Below is some data; print it all back exactly.

Stored items:

--- --- ---

Simulation summary

Task: estimate the r2SCAN result for RePt [P63/mmc].
Answer: E_f 0.02 eV/atom

Task: estimate the r2SCAN+rVV10 result for Be2CuGaHg2Te6 [C2].
Answer: E_f -0.30 eV/atom

Q: What does HSEsol give for Ag16CdIn15Se16S15I [P1]?
A: The E_f is -0.52 eV/atom.

Task: estimate the r2SCAN+rVV10 result for ordered Ta0.5Nb0.5S2 [Pm].
Answer: E_f -1.22 eV/atom

Q: What does r2SCAN give for Li4SrCa3Al4N8 [P1]?
A: The E_f is -1.18 eV/atom.

Q: What does r2SCAN+rVV10 give for LiCr4Tc(CO)20(C2HNF2)3(CN)F2 [P1]?
A: The E_f is -0.73 eV/atom.

Q: What does PBEsol give for HfZr2Pd2 [P4/nmm]?
A: The E_f is -0.56 eV/atom.

Task: estimate the r2SCAN+U result for NiO3Sr [P63cm].
Answer: E_f -1.87 eV/atom

Q: What does r2SCAN give for Al2F4S [P42/n]?
A: The E_f is -3.15 eV/atom.

Task: estimate the PBEsol result for Ba4Ge3Sr [I4/mcm].
Answer: E_f -0.56 eV/atom

Q: What does r2SCAN give for Al5Ni29P5 [P4mm]?
A: The E_f is -0.47 eV/atom.

Task: estimate the r2SCAN result for Cu4Ir5Pt6 [P-3m1].
Answer: E_f -0.07 eV/atom

Task: estimate the r2SCAN result for Al4N3Zr6 [C2/m].
Answer: E_f -1.14 eV/atom

Task: estimate the r2SCAN result for Ir11La4 [P-3m1].
Answer: E_f -0.55 eV/atom

Task: estimate the HSE06 result for AuB7Ga24N32 [P1].
Answer: E_f -0.44 eV/atom

Q: What does r2SCAN give for GeLi2MgTe4 [Pmn21]?
A: The E_f is -0.73 eV/atom.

--- --- ---

> [Exercise answer]:
Simulation summary

Task: estimate the r2SCAN result for RePt [P63/mmc].
Answer: E_f 0.02 eV/atom

Task: estimate the r2SCAN+rVV10 result for Be2CuGaHg2Te6 [C2].
Answer: E_f -0.30 eV/atom

Q: What does HSEsol give for Ag16CdIn15Se16S15I [P1]?
A: The E_f is -0.52 eV/atom.

Task: estimate the r2SCAN+rVV10 result for ordered Ta0.5Nb0.5S2 [Pm].
Answer: E_f -1.22 eV/atom

Q: What does r2SCAN give for Li4SrCa3Al4N8 [P1]?
A: The E_f is -1.18 eV/atom.

Q: What does r2SCAN+rVV10 give for LiCr4Tc(CO)20(C2HNF2)3(CN)F2 [P1]?
A: The E_f is -0.73 eV/atom.

Q: What does PBEsol give for HfZr2Pd2 [P4/nmm]?
A: The E_f is -0.56 eV/atom.

Task: estimate the r2SCAN+U result for NiO3Sr [P63cm].
Answer: E_f -1.87 eV/atom

Q: What does r2SCAN give for Al2F4S [P42/n]?
A: The E_f is -3.15 eV/atom.

Task: estimate the PBEsol result for Ba4Ge3Sr [I4/mcm].
Answer: E_f -0.56 eV/atom

Q: What does r2SCAN give for Al5Ni29P5 [P4mm]?
A: The E_f is -0.47 eV/atom.

Task: estimate the r2SCAN result for Cu4Ir5Pt6 [P-3m1].
Answer: E_f -0.07 eV/atom

Task: estimate the r2SCAN result for Al4N3Zr6 [C2/m].
Answer: E_f -1.14 eV/atom

Task: estimate the r2SCAN result for Ir11La4 [P-3m1].
Answer: E_f -0.55 eV/atom

Task: estimate the HSE06 result for AuB7Ga24N32 [P1].
Answer: E_f -0.44 eV/atom

Q: What does r2SCAN give for GeLi2MgTe4 [Pmn21]?
A: The E_f is -0.73 eV/atom.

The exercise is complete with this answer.